Go through the data below. Pull out every line that has the word "strained".

** Opening The data block **

Relaxed structures: I4/mmm Ba2PbO4(110) on F-43m CdTe(110)

3 cells of Ba2PbO4(110) on 4 of CdTe(110), with [3-31] along [1-1-1]; the film is strained by +0.9% and −1.4% in the plane and +0.2% along its normal. The learned potential PET-MAD placed the film on the substrate, for up to three pairs of terminations. DFT then relaxed up to 6 Å on each side of the interface, with the rest of the substrate held and the rest of the film rigid, and the same atoms of each slab alone.

The strained slab of I4/mmm Ba2PbO4(110) alone (36 Ba, 72 O and 18 Pb atoms), relaxed in r2SCAN+rVV10:
126
Lattice="9.2304 6.5269 0 -9.2304 6.5269 0 0 0 30.72" pbc="T T F"
O -1.834 5.631 6.588
O 4.32 5.63 6.588
O 1.243 12.158 6.588
Pb -6.177 5.632 7.635
Pb -0.023 5.632 7.635
Pb 6.13 5.631 7.635
O 0.408 3.576 7.7
O -5.744 7.687 7.697
O 0.41 7.687 7.696
O 6.562 7.686 7.698
O -2.667 10.103 7.698
O 3.485 10.103 7.699
Ba 0.096 1.043 7.798
Ba -2.98 3.692 7.798
Ba 3.173 3.692 7.798
Ba -2.98 7.57 7.798
Ba 3.174 7.57 7.797
Ba 0.097 10.219 7.798
O -4.363 5.631 9.136
O 1.79 5.632 9.136
O 7.944 5.631 9.136
O -7.359 5.633 9.416
O -1.205 5.634 9.416
O 4.949 5.631 9.416
O 0.146 1.248 10.739
O -2.929 3.489 10.738
O 3.223 3.488 10.738
O -2.931 7.776 10.74
O 3.224 7.775 10.739
O 0.147 10.015 10.738
Ba 0.238 3.778 10.784
Pb -2.892 5.632 10.752
Pb 3.262 5.631 10.752
Ba -5.916 7.486 10.786
Ba 0.238 7.486 10.786
Ba 6.391 7.486 10.785
Ba -2.838 10.305 10.784
Ba 3.315 10.305 10.784
Pb 0.185 12.159 10.752
O -7.513 5.632 12.304
O -4.436 5.632 12.304
O -1.359 5.632 12.304
O 1.718 5.632 12.304
O 4.795 5.632 12.304
O 7.871 5.632 12.304
Ba 0.178 0.998 13.831
O 0.179 3.504 13.835
Ba -2.896 3.738 13.832
Ba 3.258 3.738 13.832
Pb -5.974 5.631 13.832
Pb 0.179 5.631 13.832
Pb 6.333 5.631 13.832
Ba -2.899 7.525 13.831
Ba 3.255 7.525 13.831
O -5.975 7.758 13.829
O 0.179 7.758 13.829
O 6.332 7.758 13.829
O -2.897 10.031 13.835
O 3.256 10.031 13.835
Ba 0.181 10.265 13.832
O -7.513 5.632 15.359
O -4.436 5.632 15.359
O -1.359 5.632 15.359
O 1.718 5.632 15.359
O 4.794 5.632 15.359
O 7.871 5.632 15.359
O 0.179 1.232 16.884
O -2.897 3.504 16.89
O 3.256 3.504 16.89
Ba 0.181 3.738 16.888
Pb -2.898 5.631 16.887
Pb 3.256 5.631 16.887
Ba -5.976 7.525 16.886
Ba 0.178 7.525 16.886
Ba 6.331 7.525 16.886
O -2.898 7.758 16.884
O 3.256 7.758 16.884
O 0.18 10.031 16.89
Ba -2.896 10.265 16.888
Ba 3.258 10.265 16.888
Pb 0.179 12.158 16.887
O -7.513 5.632 18.415
O -4.436 5.632 18.415
O -1.359 5.632 18.415
O 1.718 5.632 18.415
O 4.795 5.632 18.415
O 7.871 5.632 18.415
Ba 0.228 0.965 19.941
Ba -2.846 3.771 19.944
Ba 3.308 3.771 19.944
Ba -2.849 7.492 19.941
Ba 3.305 7.492 19.941
Ba 0.231 10.297 19.944
O 0.15 3.487 20.005
Pb -5.967 5.63 19.977
Pb 0.187 5.63 19.977
Pb 6.34 5.631 19.977
O -6.005 7.775 20.004
O 0.149 7.775 20.004
O 6.302 7.775 20.004
O -2.926 10.014 20.005
O 3.227 10.014 20.005
O -4.268 5.632 21.313
O 1.885 5.632 21.313
O -1.191 12.159 21.313
O -7.435 5.63 21.609
O -1.281 5.63 21.609
O 4.873 5.63 21.609
Ba 0.099 3.685 22.931
Ba -6.054 7.574 22.933
Ba 0.1 7.573 22.933
Ba 6.253 7.574 22.933
Ba -2.978 10.212 22.931
Ba 3.176 10.212 22.931
O 0.406 1.157 23.062
O -2.671 3.573 23.065
O 3.482 3.573 23.065
Pb -3.096 5.629 23.114
Pb 3.058 5.629 23.114
O -2.671 7.684 23.062
O 3.483 7.684 23.062
O 0.406 10.1 23.065
Pb -0.019 12.156 23.114
O -4.929 5.628 24.144
O 1.225 5.628 24.144
O 7.378 5.628 24.144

** Closing The data block **

[Output of the exercise]
3 cells of Ba2PbO4(110) on 4 of CdTe(110), with [3-31] along [1-1-1]; the film is strained by +0.9% and −1.4% in the plane and +0.2% along its normal. The learned potential PET-MAD placed the film on the substrate, for up to three pairs of terminations. DFT then relaxed up to 6 Å on each side of the interface, with the rest of the substrate held and the rest of the film rigid, and the same atoms of each slab alone.
The strained slab of I4/mmm Ba2PbO4(110) alone (36 Ba, 72 O and 18 Pb atoms), relaxed in r2SCAN+rVV10:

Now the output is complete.